- _Problem to work on_:
Would you write out, word for word, each line of the records below from the top through the one holding "GdNpRbO6 [C2] by ML-r2SCAN → me* 26.9 m₀"?

** Supplied information follows **

Learned estimates of DFT results for real and hypothetical materials (not simulated directly):

Crystal  Symmetry  Case  Functional  Result
Ir3Ru2Co  No. 31  (1 2 0) slab  ML-DFT-r2SCAN  electron work function 5.08 eV
AlInAs2 (100) (P-4m2) [zincblende (110)] deposited on InI (001) (Cmcm)  -  -  ML-r2SCAN+rVV10 with HSE06 band edges  valence band offset ΔEv (positive if lower in InI) 0.14 eV
NbSbAs3SN3O3  No. 161  -  ML-r2SCAN, averaged at 300 K, over all directions  average hole effective mass 1.73 m₀
Zn8Cu4Y  No. 139  (0 0 1) slab  ML-DFT-r2SCAN  electron work function 3.96 eV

Properties predicted by machine learning for real and hypothetical materials (not first-principles results):

[ML-r²SCAN+U shifted to the HSE06 gap] wolframite-type NaScW2O8: ideal solar cell efficiency for a 0.5 μm thick absorber with direct absorption only = 0.0 %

VHfBr6 [P-31m] by ML-r2SCAN+U+rVV10 → estimated energy gap 2.14 eV
GdNpRbO6 [C2] by ML-r2SCAN → me* 26.9 m₀
MgP2O6 [C2/c], S on O's site, in the growth that favours it most by ML-r2SCAN with HSE06 band edges (remark: further charges may be stable) → formation energy (EF = Eg/2) 0.74 eV
non-crystalline S-Si-Ga-Ag (28 at.% Si, 11 at.% Ga and 3 at.% Ag, balance S) by ML-r2SCAN+rVV10 (remark: a learned potential made the glass) → elastic modulus (E) 26.8 GPa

# Approximate values from a learned model (not first-principles results)

Q: What does ML-r2SCANh give for ordered HgSe0.25S0.75 (space group C2) (remark: without LO-TO splitting)?
A: The highest phonon wavenumber at q = 0 (without LO–TO splitting) is 326 cm-1.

Approximate values from a learned model for known or invented materials

When As₆Cu₃S₄Tl₂V₈ (I4̄m2) is calculated with ML-r²SCAN, the modulus of rigidity is 28 GPa. We ran an ML model of the study of adsorption in HSE06+D4 (starting from r2SCAN's structures) on the (10-10) surface of HgMnO3 (R-3c) and found that its ΔE_ads(H₂O) at the HSE06-D4 level is -0.9 eV.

** End of Supplied information **

- _Response_:
Learned estimates of DFT results for real and hypothetical materials (not simulated directly):

Crystal  Symmetry  Case  Functional  Result
Ir3Ru2Co  No. 31  (1 2 0) slab  ML-DFT-r2SCAN  electron work function 5.08 eV
AlInAs2 (100) (P-4m2) [zincblende (110)] deposited on InI (001) (Cmcm)  -  -  ML-r2SCAN+rVV10 with HSE06 band edges  valence band offset ΔEv (positive if lower in InI) 0.14 eV
NbSbAs3SN3O3  No. 161  -  ML-r2SCAN, averaged at 300 K, over all directions  average hole effective mass 1.73 m₀
Zn8Cu4Y  No. 139  (0 0 1) slab  ML-DFT-r2SCAN  electron work function 3.96 eV

Properties predicted by machine learning for real and hypothetical materials (not first-principles results):

[ML-r²SCAN+U shifted to the HSE06 gap] wolframite-type NaScW2O8: ideal solar cell efficiency for a 0.5 μm thick absorber with direct absorption only = 0.0 %

VHfBr6 [P-31m] by ML-r2SCAN+U+rVV10 → estimated energy gap 2.14 eV
GdNpRbO6 [C2] by ML-r2SCAN → me* 26.9 m₀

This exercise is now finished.